◆ **ASSIGNMENT**: Nothing but the lines from the start of the records below through the line that has "4. tetragonal LaOF" should appear, each exactly as given.

Top of INPUT MATERIAL

1. Bi2S3 in R-3m: HSE06+D3 calculated electronic band gap 1.11 eV; vs measured: Bi2S3 (phase not stated): band gap = 1.3 eV (direct, approximate)
2. Ba2Ca2Bi2S in I4/mmm: G0W0 with spin-orbit coupling calculated electronic band gap 0.87 eV
3. Sr5NbN5 in Pbcm, start: r²SCAN: GW (G₀W₀@r2SCAN) calculated electronic band gap 2.18 eV
4. tetragonal LaOF in P4/nmm: DD-RSH-CAM with spin-orbit coupling calculated electronic band gap 8.06 eV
{"formula": "K2LaTh5O11N", "sg": "P-3m1", "case": "(01-11) surface", "xc": "HSE06, as a correction to r2SCAN", "remark": "a learned potential puts a cut that couldn't be used 0.15 J/m² lower", "HSE06 ionisation potential (IP) for the lowest-energy facet [eV]": 4.62, "E_vac − EC (HSE06) [eV]": 0.61}
{"formula": "orthorhombic CuCdSCl", "sg": "Pmmn", "case": "(001) surface", "xc": "HSE06, as a correction to r2SCAN+rVV10", "remark": "the crystal distorts in a learned potential", "HSE06 ionisation potential (IP) for the lowest-energy facet [eV]": 6.06, "E_vac − EC (HSE06) [eV]": 4.82}
{"formula": "orthorhombic thallium tetrathiophosphate", "sg": "Pnma", "case": "(010) surface", "xc": "HSE06, with the vacuum from r2SCAN+rVV10", "HSE06 ionisation potential (IP) for the lowest-energy facet [eV]": 5.24}
{"formula": "orthorhombic AcAsS", "sg": "Pnma", "case": "(001) surface", "xc": "HSE06, as a correction to r2SCAN+rVV10", "remark": "about 1.4 eV less on a face of like energy", "HSE06 ionisation potential (IP) for the lowest-energy facet [eV]": 5.22, "E_vac − EC (HSE06) [eV]": 4.23}
{"formula": "wurtzite CuCl", "sg": "P63mc", "case": "(10-10) surface", "xc": "HSE06, as a correction to r2SCAN+rVV10", "remark": "a learned potential puts a cut that couldn't be used 0.13 J/m² lower", "HSE06 ionisation potential (IP) for the lowest-energy facet [eV]": 6.32, "E_vac − EC (HSE06) [eV]": 3.83}
{"formula": "monoclinic Sr4AsI5", "sg": "P2/m", "case": "(001) surface", "xc": "HSE06, as a correction to r2SCAN+rVV10", "HSE06 ionisation potential (IP) for the lowest-energy facet [eV]": 5.71, "E_vac − EC (HSE06) [eV]": 3.32}
{"formula": "monoclinic BaH2S4", "sg": "P21", "case": "(100) surface", "xc": "HSE06, as a correction to r2SCAN+rVV10", "remark": "about 0.6 eV more on a face of like energy", "HSE06 ionisation potential (IP) for the lowest-energy facet [eV]": 5.14, "E_vac − EC (HSE06) [eV]": 2.68}
{"formula": "orthorhombic HgZn2S3", "sg": "Cmc21", "case": "(110) surface", "xc": "HSE06, as a correction to r2SCAN+rVV10", "HSE06 ionisation potential (IP) for the lowest-energy facet [eV]": 6.45, "E_vac − EC (HSE06) [eV]": 4.16}
{"formula": "tetragonal NaAcOTe", "sg": "P4/nmm", "case": "(001) surface", "xc": "HSE06, as a correction to r2SCAN+rVV10", "HSE06 ionisation potential (IP) for the lowest-energy facet [eV]": 3.96, "E_vac − EC (HSE06) [eV]": 0.78}
{"formula": "triclinic Ge2As2S6ClF", "sg": "P-1", "case": "(001) surface", "xc": "HSE06, as a correction to r2SCAN+rVV10", "remark": "the crystal distorts in a learned potential", "HSE06 ionisation potential (IP) for the lowest-energy facet [eV]": 6.63, "E_vac − EC (HSE06) [eV]": 3.30}
{"formula": "monoclinic HgSO3F2", "sg": "P21/c", "case": "(100) surface", "xc": "HSE06, as a correction to r2SCAN+rVV10", "HSE06 ionisation potential (IP) for the lowest-energy facet [eV]": 9.33, "E_vac − EC (HSE06) [eV]": 5.91}
{"formula": "trigonal MgWMoN4H2", "sg": "P3m1", "case": "(0001) surface", "xc": "HSE06, as a correction to r2SCAN+rVV10", "HSE06 ionisation potential (IP) for the lowest-energy facet [eV]": 2.10, "E_vac − EC (HSE06) [eV]": 0.69}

Bottom of INPUT MATERIAL

◆ **ANSWER BOX**:
1. Bi2S3 in R-3m: HSE06+D3 calculated electronic band gap 1.11 eV; vs measured: Bi2S3 (phase not stated): band gap = 1.3 eV (direct, approximate)
2. Ba2Ca2Bi2S in I4/mmm: G0W0 with spin-orbit coupling calculated electronic band gap 0.87 eV
3. Sr5NbN5 in Pbcm, start: r²SCAN: GW (G₀W₀@r2SCAN) calculated electronic band gap 2.18 eV
4. tetragonal LaOF in P4/nmm: DD-RSH-CAM with spin-orbit coupling calculated electronic band gap 8.06 eV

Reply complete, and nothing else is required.